Exercise details
Reproduce word for word the lines between those holding "At the r²SCAN level, TiTa3N6" and "At the r²SCAN level, Zr<sub>3</sub>Nb<sub>2</sub>Ge<sub>3</sub>", inclusive, and nothing else from the data below.
━━━━━ Given information
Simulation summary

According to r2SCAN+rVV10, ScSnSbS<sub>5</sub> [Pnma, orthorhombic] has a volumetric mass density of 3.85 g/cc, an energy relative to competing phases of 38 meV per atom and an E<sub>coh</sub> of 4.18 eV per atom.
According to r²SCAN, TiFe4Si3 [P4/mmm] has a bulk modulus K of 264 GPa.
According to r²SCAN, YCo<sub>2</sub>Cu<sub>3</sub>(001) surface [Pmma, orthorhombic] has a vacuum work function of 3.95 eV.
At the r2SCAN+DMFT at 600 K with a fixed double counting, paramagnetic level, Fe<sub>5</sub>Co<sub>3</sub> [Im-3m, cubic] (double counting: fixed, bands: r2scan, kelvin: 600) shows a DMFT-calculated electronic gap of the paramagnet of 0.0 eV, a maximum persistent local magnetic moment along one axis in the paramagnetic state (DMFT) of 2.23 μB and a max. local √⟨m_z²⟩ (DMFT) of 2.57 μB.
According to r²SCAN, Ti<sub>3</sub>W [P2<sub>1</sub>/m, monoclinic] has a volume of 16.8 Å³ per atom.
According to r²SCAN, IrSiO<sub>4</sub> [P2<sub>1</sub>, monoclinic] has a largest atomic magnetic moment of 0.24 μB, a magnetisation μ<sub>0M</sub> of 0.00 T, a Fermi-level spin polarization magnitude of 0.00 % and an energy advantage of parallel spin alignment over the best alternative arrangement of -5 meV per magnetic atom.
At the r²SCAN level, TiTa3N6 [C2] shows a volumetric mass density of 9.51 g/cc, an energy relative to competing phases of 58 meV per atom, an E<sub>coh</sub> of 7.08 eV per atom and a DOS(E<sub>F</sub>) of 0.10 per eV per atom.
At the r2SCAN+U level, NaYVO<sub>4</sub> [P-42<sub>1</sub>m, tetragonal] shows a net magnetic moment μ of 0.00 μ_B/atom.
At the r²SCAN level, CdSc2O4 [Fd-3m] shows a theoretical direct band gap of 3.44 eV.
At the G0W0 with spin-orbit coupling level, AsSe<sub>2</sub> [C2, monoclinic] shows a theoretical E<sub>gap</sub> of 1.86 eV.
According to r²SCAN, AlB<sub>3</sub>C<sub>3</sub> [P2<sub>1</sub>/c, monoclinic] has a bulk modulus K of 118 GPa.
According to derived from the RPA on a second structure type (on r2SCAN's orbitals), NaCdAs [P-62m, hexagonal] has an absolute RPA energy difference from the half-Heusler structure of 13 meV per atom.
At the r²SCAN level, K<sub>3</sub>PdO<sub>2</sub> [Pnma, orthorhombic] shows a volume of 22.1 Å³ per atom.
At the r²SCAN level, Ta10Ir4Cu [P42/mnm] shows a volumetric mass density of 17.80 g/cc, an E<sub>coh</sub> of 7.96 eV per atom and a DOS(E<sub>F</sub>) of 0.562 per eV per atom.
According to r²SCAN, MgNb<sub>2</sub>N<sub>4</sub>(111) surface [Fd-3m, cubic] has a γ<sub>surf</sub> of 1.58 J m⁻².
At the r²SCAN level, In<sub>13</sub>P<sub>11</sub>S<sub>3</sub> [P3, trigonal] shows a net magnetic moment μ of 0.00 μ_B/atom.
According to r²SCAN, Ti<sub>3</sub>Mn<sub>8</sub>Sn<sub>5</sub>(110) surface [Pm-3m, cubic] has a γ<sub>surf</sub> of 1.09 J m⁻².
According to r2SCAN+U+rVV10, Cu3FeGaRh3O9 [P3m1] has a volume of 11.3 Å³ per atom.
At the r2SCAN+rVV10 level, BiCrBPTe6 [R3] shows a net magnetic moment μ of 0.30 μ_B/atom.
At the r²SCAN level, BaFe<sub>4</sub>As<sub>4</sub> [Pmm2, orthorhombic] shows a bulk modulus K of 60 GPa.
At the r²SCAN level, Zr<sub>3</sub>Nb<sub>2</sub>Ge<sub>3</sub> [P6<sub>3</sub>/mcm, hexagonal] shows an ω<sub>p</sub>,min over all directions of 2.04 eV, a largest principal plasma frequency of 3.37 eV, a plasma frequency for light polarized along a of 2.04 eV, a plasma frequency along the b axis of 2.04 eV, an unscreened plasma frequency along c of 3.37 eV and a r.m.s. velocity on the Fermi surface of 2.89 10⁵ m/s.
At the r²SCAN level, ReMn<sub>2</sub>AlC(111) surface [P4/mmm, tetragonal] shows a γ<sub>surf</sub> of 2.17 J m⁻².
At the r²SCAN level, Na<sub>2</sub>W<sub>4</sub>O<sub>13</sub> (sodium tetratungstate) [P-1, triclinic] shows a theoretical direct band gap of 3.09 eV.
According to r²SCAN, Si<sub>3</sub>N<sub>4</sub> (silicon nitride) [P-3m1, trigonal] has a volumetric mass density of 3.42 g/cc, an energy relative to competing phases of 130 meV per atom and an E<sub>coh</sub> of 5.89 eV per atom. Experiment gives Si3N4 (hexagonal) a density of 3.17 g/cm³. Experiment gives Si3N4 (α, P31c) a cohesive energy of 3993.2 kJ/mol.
━━━━━━━━━━
Answer box
At the r²SCAN level, TiTa3N6 [C2] shows a volumetric mass density of 9.51 g/cc, an energy relative to competing phases of 58 meV per atom, an E<sub>coh</sub> of 7.08 eV per atom and a DOS(E<sub>F</sub>) of 0.10 per eV per atom.
At the r2SCAN+U level, NaYVO<sub>4</sub> [P-42<sub>1</sub>m, tetragonal] shows a net magnetic moment μ of 0.00 μ_B/atom.
At the r²SCAN level, CdSc2O4 [Fd-3m] shows a theoretical direct band gap of 3.44 eV.
At the G0W0 with spin-orbit coupling level, AsSe<sub>2</sub> [C2, monoclinic] shows a theoretical E<sub>gap</sub> of 1.86 eV.
According to r²SCAN, AlB<sub>3</sub>C<sub>3</sub> [P2<sub>1</sub>/c, monoclinic] has a bulk modulus K of 118 GPa.
According to derived from the RPA on a second structure type (on r2SCAN's orbitals), NaCdAs [P-62m, hexagonal] has an absolute RPA energy difference from the half-Heusler structure of 13 meV per atom.
At the r²SCAN level, K<sub>3</sub>PdO<sub>2</sub> [Pnma, orthorhombic] shows a volume of 22.1 Å³ per atom.
At the r²SCAN level, Ta10Ir4Cu [P42/mnm] shows a volumetric mass density of 17.80 g/cc, an E<sub>coh</sub> of 7.96 eV per atom and a DOS(E<sub>F</sub>) of 0.562 per eV per atom.
According to r²SCAN, MgNb<sub>2</sub>N<sub>4</sub>(111) surface [Fd-3m, cubic] has a γ<sub>surf</sub> of 1.58 J m⁻².
At the r²SCAN level, In<sub>13</sub>P<sub>11</sub>S<sub>3</sub> [P3, trigonal] shows a net magnetic moment μ of 0.00 μ_B/atom.
According to r²SCAN, Ti<sub>3</sub>Mn<sub>8</sub>Sn<sub>5</sub>(110) surface [Pm-3m, cubic] has a γ<sub>surf</sub> of 1.09 J m⁻².
According to r2SCAN+U+rVV10, Cu3FeGaRh3O9 [P3m1] has a volume of 11.3 Å³ per atom.
At the r2SCAN+rVV10 level, BiCrBPTe6 [R3] shows a net magnetic moment μ of 0.30 μ_B/atom.
At the r²SCAN level, BaFe<sub>4</sub>As<sub>4</sub> [Pmm2, orthorhombic] shows a bulk modulus K of 60 GPa.
At the r²SCAN level, Zr<sub>3</sub>Nb<sub>2</sub>Ge<sub>3</sub> [P6<sub>3</sub>/mcm, hexagonal] shows an ω<sub>p</sub>,min over all directions of 2.04 eV, a largest principal plasma frequency of 3.37 eV, a plasma frequency for light polarized along a of 2.04 eV, a plasma frequency along the b axis of 2.04 eV, an unscreened plasma frequency along c of 3.37 eV and a r.m.s. velocity on the Fermi surface of 2.89 10⁵ m/s.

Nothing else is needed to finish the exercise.